* [Assignment]:
Return the run of lines below that opens with the line containing "[r²SCAN] (101)-oriented monoclinic" and closes with the line containing "[r²SCAN] Zr3GaO [Cmcm], (130)", keeping each one exact.

--- Given data Enclosed Below ---

{"compound": "BaSrAu4", "space_group": "P6/mmm", "method": "r2SCAN", "electronic DOS in a window of about ±0.2 eV centered on the Fermi energy [states/eV per atom]": 0.306, "Drude plasma energy ħω_p averaged over directions [eV]": 4.468, "basal-plane Drude plasma energy ħω_p [eV]": 5.006, "intraband plasma frequency ωp (E ∥ c) [eV]": 3.125, "ρ × λ (directional average) [10⁻¹⁶ Ω m²]": 21.78, "ρ0λ within the basal plane [10⁻¹⁶ Ω m²]": 17.63}
{"compound": "intermetallic AgHfZn4", "space_group": "P6/mmm", "method": "PBEsol", "electronic DOS in a window of about ±0.2 eV centered on the Fermi energy [states/eV per atom]": 0.389, "G_VRH [GPa]": 50.41, "Hill Young's modulus EH [GPa]": 131.4, "elastic constant C11 [GPa]": 210.2, "elastic constant C12 [GPa]": 75.75, "elastic constant C13 [GPa]": 64.18}
{"compound": "Pt2Pd3", "space_group": "I4/mmm", "system": "+0.5% biaxial strain in the (110) plane", "method": "r²SCAN-L", "electronic DOS in a window of about ±0.2 eV centered on the Fermi energy [states/eV per atom]": 2.015, "strain energy Es [meV per atom]": 0.333, "mean biaxial stress (tension positive) [GPa]": 0.708}
{"compound": "OsOBr2", "space_group": "Immm", "method": "vdW-DF-cx", "electronic DOS in a window of about ±0.2 eV centered on the Fermi energy [states/eV per atom]": 0.228, "avg. Fermi velocity vF [10⁵ m/s]": 7.888}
Task: estimate the r2SCAN+U result for Pu3ScRb2O12 [C2/m, No. 12].
Answer: number of 5f electrons per plutonium atom in filled states 4.7, occupied Pu 5f band centre relative to the VBM -2.03 eV, number of 2p electrons per oxygen atom in filled states 4.5 and occupied O 2p band centre relative to the VBM -2.62 eV

Q: What does r2SCAN shifted to the HSE06 gap give for Ga4Ca3O9 [Cmm2, No. 35]?
A: The a-axis refractive index at 589 nm is 1.78, the refractive index n along [010] at λ = 589 nm is 1.79 and the refractive index at 589 nm for light polarized along c is 1.82.

Task: estimate the r2SCAN+rVV10 result for K2Ba2O3 [C2/m].
Answer: mean K Bader volume 22.0 Å³, mean Ba Bader volume 28.7 Å³ and mean O Bader volume 19.6 Å³

Q: What does DFT (r2SCAN) give for Al2ZnV [I-4m2, No. 119]?
A: The V local moment is 1.04 Bohr magnetons.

When strontium molybdenum carbide (SrMo8C9) in R3m (widely separated impurity pair) is calculated with r2SCAN-L, the N(E) within ~0.4 eV of EF is 0.488 states/eV per atom.

We ran HSE06 on In5P3Sb2 in Imm2 and found that its calculated bandgap is 0.24 eV.

When Mg3ZnS3Te in Pmm2 is calculated with B1WC, the calculated bandgap is 2.24 eV.

When the (11-20) surface of Ir2RhCo3 in P3m1 (3.9 Å film) is calculated with PBEsol, the magnetic moment is 0.87 μB per atom.

When Ga6S6TeSe2 in C2/m is calculated with rev-vdW-DF2, the D_calc is 4.840 g/cc, the average nearest-neighbour interatomic distance is 2.443 Å, the lattice parameter along the a axis is 6.288 Å, the length of lattice vector b is 10.88 Å, the c is 9.224 Å and the ∠(a, c) of the conventional cell is 103.0 deg.

When a (1 1 1) slab of calcium magnesium oxide (Ca6Mg2O) in Fm-3m (5.8 Å thin film) is calculated with PBEsol (remark: doubtful), the N(E) within ~0.2 eV of EF is 1.085 states/eV per atom.

We ran TPSSh on Zn2YIn3Ge2N8 in C2 and found that its median energy of optical transitions is 6.625 eV.

We ran r2SCAN on a neutral Co-on-Al antisite (site 2 of 2) in TiCo4Al3 in I4/mmm (32-atom cell) and found that its average outward relaxation of the first-neighbor shell around the defect is -0.036 Å and its maximum host-atom displacement is 0.042 Å.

Sn<sub>2</sub>AuGeTe<sub>4</sub> (P2/m)
functional: r²SCAN+rVV10
real permittivity ε′ at 633 nm: -11
ε<sub>2</sub> at 633 nm: 35

Cu5Zn2 (C2/c)
functional: DFT (r2SCAN)
real permittivity ε′ at 633 nm: -21
ε<sub>2</sub> at 633 nm: 7.2

AuPt<sub>4</sub>Sr<sub>2</sub>Ge<sub>3</sub> (P-4m2)
functional: DFT (r2SCAN)
real permittivity ε′ at 633 nm: -6.0
ε<sub>2</sub> at 633 nm: 12

Ag<sub>2</sub>LaSb<sub>2</sub> (Cmcm)
functional: r²SCAN+rVV10
real permittivity ε′ at 633 nm: 2.9
ε<sub>2</sub> at 633 nm: 17

Zn<sub>6</sub>AuNi (C2/m)
functional: DFT (r2SCAN)
real permittivity ε′ at 633 nm: -9.2
ε<sub>2</sub> at 633 nm: 25

NbTaC (C2/m)
functional: DFT (r2SCAN)
real permittivity ε′ at 633 nm: 5.7
ε<sub>2</sub> at 633 nm: 22

dhcp FeH
functional: DFT (r2SCAN)
real permittivity ε′ at 633 nm: 0.23
ε<sub>2</sub> at 633 nm: 18

Ni<sub>9</sub>ZrLa<sub>2</sub> (R-3m)
functional: DFT (r2SCAN)
real permittivity ε′ at 633 nm: -4.6
ε<sub>2</sub> at 633 nm: 26

AlAu<sub>4</sub> (I4/m)
functional: DFT (r2SCAN)
real permittivity ε′ at 633 nm: -15
ε<sub>2</sub> at 633 nm: 11

Sc4Cu2AuAl (R-3m)
functional: DFT (r2SCAN)
real permittivity ε′ at 633 nm: -0.20
ε<sub>2</sub> at 633 nm: 13

PtRu<sub>2</sub> (P-3m1)
functional: DFT (r2SCAN)
real permittivity ε′ at 633 nm: -37
ε<sub>2</sub> at 633 nm: 40

ZnFeSb<sub>2</sub> (P-3m1)
functional: DFT (r2SCAN)
real permittivity ε′ at 633 nm: -2.2
ε<sub>2</sub> at 633 nm: 25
formula, space group, system, method, enthalpy relative to the P42/mnm phase [meV/atom]
CSe2, Cmce, at 2 GPa, RPA@r2SCAN, -28.95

DFT results

In3VO6 in Ia-3, temperature: 300 by Boltzmann equation in r²SCAN+U (remark: without scattering by spins) -> directionally averaged κ<sub>L</sub> at 300 K (BTE, r2SCAN+U) 1.92 W/m-K, smallest principal value of the r2SCAN+U lattice thermal conductivity tensor at 300 K 1.92 W/m-K, κ<sub>lat</sub> anisotropy ratio (max/min) at 300 K from BTE calculations using r2SCAN with a Hubbard U correction 1.00
Ca<sub>2</sub>TaMoO<sub>6</sub> in P2<sub>1</sub>/c, No. 14, temperature: 300, grain: 50 by Boltzmann equation in r²SCAN+U (remark: without scattering by spins) -> directionally averaged κ<sub>L</sub> at 300 K (BTE, r2SCAN+U) 6.42 W/m-K, κ<sub>lat</sub> along the lowest-conductivity axis (T = 300 K, BTE, r²SCAN+U) 6.13 W/m-K, κ<sub>lat</sub> anisotropy ratio (max/min) at 300 K from BTE calculations using r2SCAN with a Hubbard U correction 1.10, average κ<sub>lat</sub> (r2SCAN+U, 300 K, grain size 50 nm) 3.7 W/m-K
double perovskite Ba<sub>2</sub>NiMoO<sub>6</sub> in Fm-3m, No. 225, temperature: 300, grain: 50 by Boltzmann equation in r²SCAN+U (remark: without scattering by spins) -> directionally averaged κ<sub>L</sub> at 300 K (BTE, r2SCAN+U) 6.58 W/m-K, κ<sub>lat</sub> along the lowest-conductivity axis (T = 300 K, BTE, r²SCAN+U) 6.58 W/m-K, κ<sub>lat</sub> anisotropy ratio (max/min) at 300 K from BTE calculations using r2SCAN with a Hubbard U correction 1.00, average κ<sub>lat</sub> (r2SCAN+U, 300 K, grain size 50 nm) 3.8 W/m-K
PtVO<sub>4</sub> in Cmmm, No. 65, temperature: 300 by Boltzmann equation in r²SCAN+U (remark: without scattering by spins) -> directionally averaged κ<sub>L</sub> at 300 K (BTE, r2SCAN+U) 47.42 W/m-K, κ<sub>lat</sub> along the lowest-conductivity axis (T = 300 K, BTE, r²SCAN+U) 32.26 W/m-K, κ<sub>lat</sub> anisotropy ratio (max/min) at 300 K from BTE calculations using r2SCAN with a Hubbard U correction 2.33
knebelite (MnFeSiO<sub>4</sub>), temperature: 300 by Boltzmann equation in r²SCAN+U (remark: without scattering by spins) -> directionally averaged κ<sub>L</sub> at 300 K (BTE, r2SCAN+U) 3.59 W/m-K, smallest principal value of the r2SCAN+U lattice thermal conductivity tensor at 300 K 2.22 W/m-K, r2SCAN+U anisotropy ratio (max/min) of the lattice thermal conductivity at 300 K 2.01
Y<sub>2</sub>MnFeO<sub>6</sub> in P2<sub>1</sub>/c, No. 14, temperature: 300, grain: 50 by Boltzmann equation in r²SCAN+U (remark: without scattering by spins) -> directionally averaged κ<sub>L</sub> at 300 K (BTE, r2SCAN+U) 5.84 W/m-K, κ<sub>lat</sub> along the lowest-conductivity axis (T = 300 K, BTE, r²SCAN+U) 5.49 W/m-K, κ<sub>lat</sub> anisotropy ratio (max/min) at 300 K from BTE calculations using r2SCAN with a Hubbard U correction 1.11, average κ<sub>lat</sub> (r2SCAN+U, 300 K, grain size 50 nm) 3.5 W/m-K
MnZrO3 in R-3, temperature: 300 by Boltzmann equation in r²SCAN+U (remark: without scattering by spins) -> directionally averaged κ<sub>L</sub> at 300 K (BTE, r2SCAN+U) 6.44 W/m-K, smallest principal value of the r2SCAN+U lattice thermal conductivity tensor at 300 K 5.76 W/m-K, r2SCAN+U anisotropy ratio (max/min) of the lattice thermal conductivity at 300 K 1.18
Q: What does r2SCAN give for ordered NiCuGa0.25Al1.75 (P4/mmm, tetragonal)?
A: The calculated band gap is 0.0 eV.

Q: What does r2SCAN give for Cs3W2Si2N8 (I-42d, tetragonal)?
A: The mass per unit volume is 5.54 g/cc, the E_hull (compound itself excluded from the hull) is 73 meV atom⁻¹, the E_coh is 5.17 eV atom⁻¹ and the density of states at the Fermi level is 0.37 per eV per atom.

Q: What does r2SCAN give for the Li3Hf2ZrIr3Si3(11-20) surface (P3m1, trigonal)?
A: The work function φ is 3.2 eV.

Task: estimate the G0W0 with spin-orbit coupling result for LiScHf4Zr15O39 (P1).
Answer: calculated band gap 2.7 eV

Task: estimate the r2SCAN result for barium tetragermanate (BaGe4O9) (C2, monoclinic).
Answer: shear modulus μ 43 GPa and E-modulus 116 GPa

Q: What does HSE06 give for Li2MoO4 (R-3)?
A: The calculated band gap is 6.1 eV.

Task: estimate the r2SCAN result for YPd4AgHg (Cmmm, orthorhombic).
Answer: mass per unit volume 11.28 g/cc, E_hull (compound itself excluded from the hull) 20 meV atom⁻¹, E_coh 3.96 eV atom⁻¹ and density of states at the Fermi level 0.29 per eV per atom

Q: What does HSE06+D3 give for AgI (P4/nmm)?
A: The magnetization M is 0.0 μ_B/atom.

Task: estimate the HSE06+D3 result for LiBC (P63/mmc).
Answer: volume 7 Å3/atom

Q: What does r2SCAN give for Ta2Co3Rh3 (Im-3m, cubic)?
A: The site magnetic moment (max.) is 1.41 Bohr magnetons, the net magnetization is 0.36 T, the unsigned degree of spin polarisation at E_F is 46 % and the ferromagnetic stabilization energy relative to the lowest competing magnetic order is 6 meV per magnetic atom.

Q: What does r2SCAN+rVV10 give for CdGe3Se4 (R3m, rhombohedral)?
A: The ΔH_f is 0.1 eV atom⁻¹.

Task: estimate the r2SCAN result for Sc2CO (P-6m2).
Answer: ΔH_f -2.0 eV atom⁻¹

Q: What does the study of a defect (r2SCAN, along one configuration coordinate) give for an arsenic dopant on a selenium site (As_Se) in KScSe2 (R-3m, rhombohedral)?
A: The room-temperature linewidth of the acceptor emission band is 0.38 eV and the Huang-Rhys factor of the defect is 17.8.

Q: What does r2SCAN give for La4Ga6O15 (Ima2, orthorhombic)?
A: The calculated band gap is 3.7 eV.

Q: What does r2SCAN give for Zr19C16As4 (C2/m, monoclinic)?
A: The ΔH_f is -1.0 eV atom⁻¹.

Q: What does HSE06 give for Ge7Si (P-43m)?
A: The calculated band gap is 0.8 eV.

DFT-r2SCAN run on Ba3SnN (Pm-3m), Bi substituting for Sn, 1 in 8 finished: density of states within about 0.4 eV of the Fermi level = 1.091 states/eV per atom
r²SCAN+D3(BJ) run on Y₄Mg₅Ca (P4/mmm), neutral antisite yttrium on the magnesium sublattice (Y(Mg)) (site 1 of 3), 40-atom cell finished: density of states within about 0.4 eV of the Fermi level = 0.985 states/eV per atom
DFT (LDA) run on NiTa (P6₃/mmc), substitutional silver impurity at the nickel site (Ag(Ni)), 1 in 18 finished: density of states within about 0.4 eV of the Fermi level = 1.091 states/eV per atom
DFT-r2SCAN run on Sn2Si5C4Ge3 (P1) finished: density of states within about 0.4 eV of the Fermi level = 0.106 states/eV per atom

Calculated properties

[r²SCAN] Hf4MoN4 [I4/m], (001) surface: work function = 2.9 eV
[r²SCAN] (101)-oriented monoclinic C₄NbTi₄ surface [#12]: work function = 3.7 eV
[r2SCAN+rVV10] Pd2Te3 [R-3m], (0001) surface: work function = 4.9 eV
[r²SCAN] Zr3GaO [Cmcm], (130) surface: work function = 3.8 eV
[r²SCAN] (01-15)-oriented rhombohedral Nb₄Ru surface [#166]: work function = 4.4 eV
[r2SCAN+rVV10] (301)-oriented tetragonal Au₅Pt₄ surface [#139]: work function = 5.6 eV
[r²SCAN] (210)-oriented B2 RhZn surface: work function = 4.5 eV
[r²SCAN] (40-1)-oriented monoclinic BCLa₂ surface [#12]: work function = 2.5 eV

--- End of Enclosed Given data ---

* [Answer area]:
[r²SCAN] (101)-oriented monoclinic C₄NbTi₄ surface [#12]: work function = 3.7 eV
[r2SCAN+rVV10] Pd2Te3 [R-3m], (0001) surface: work function = 4.9 eV
[r²SCAN] Zr3GaO [Cmcm], (130) surface: work function = 3.8 eV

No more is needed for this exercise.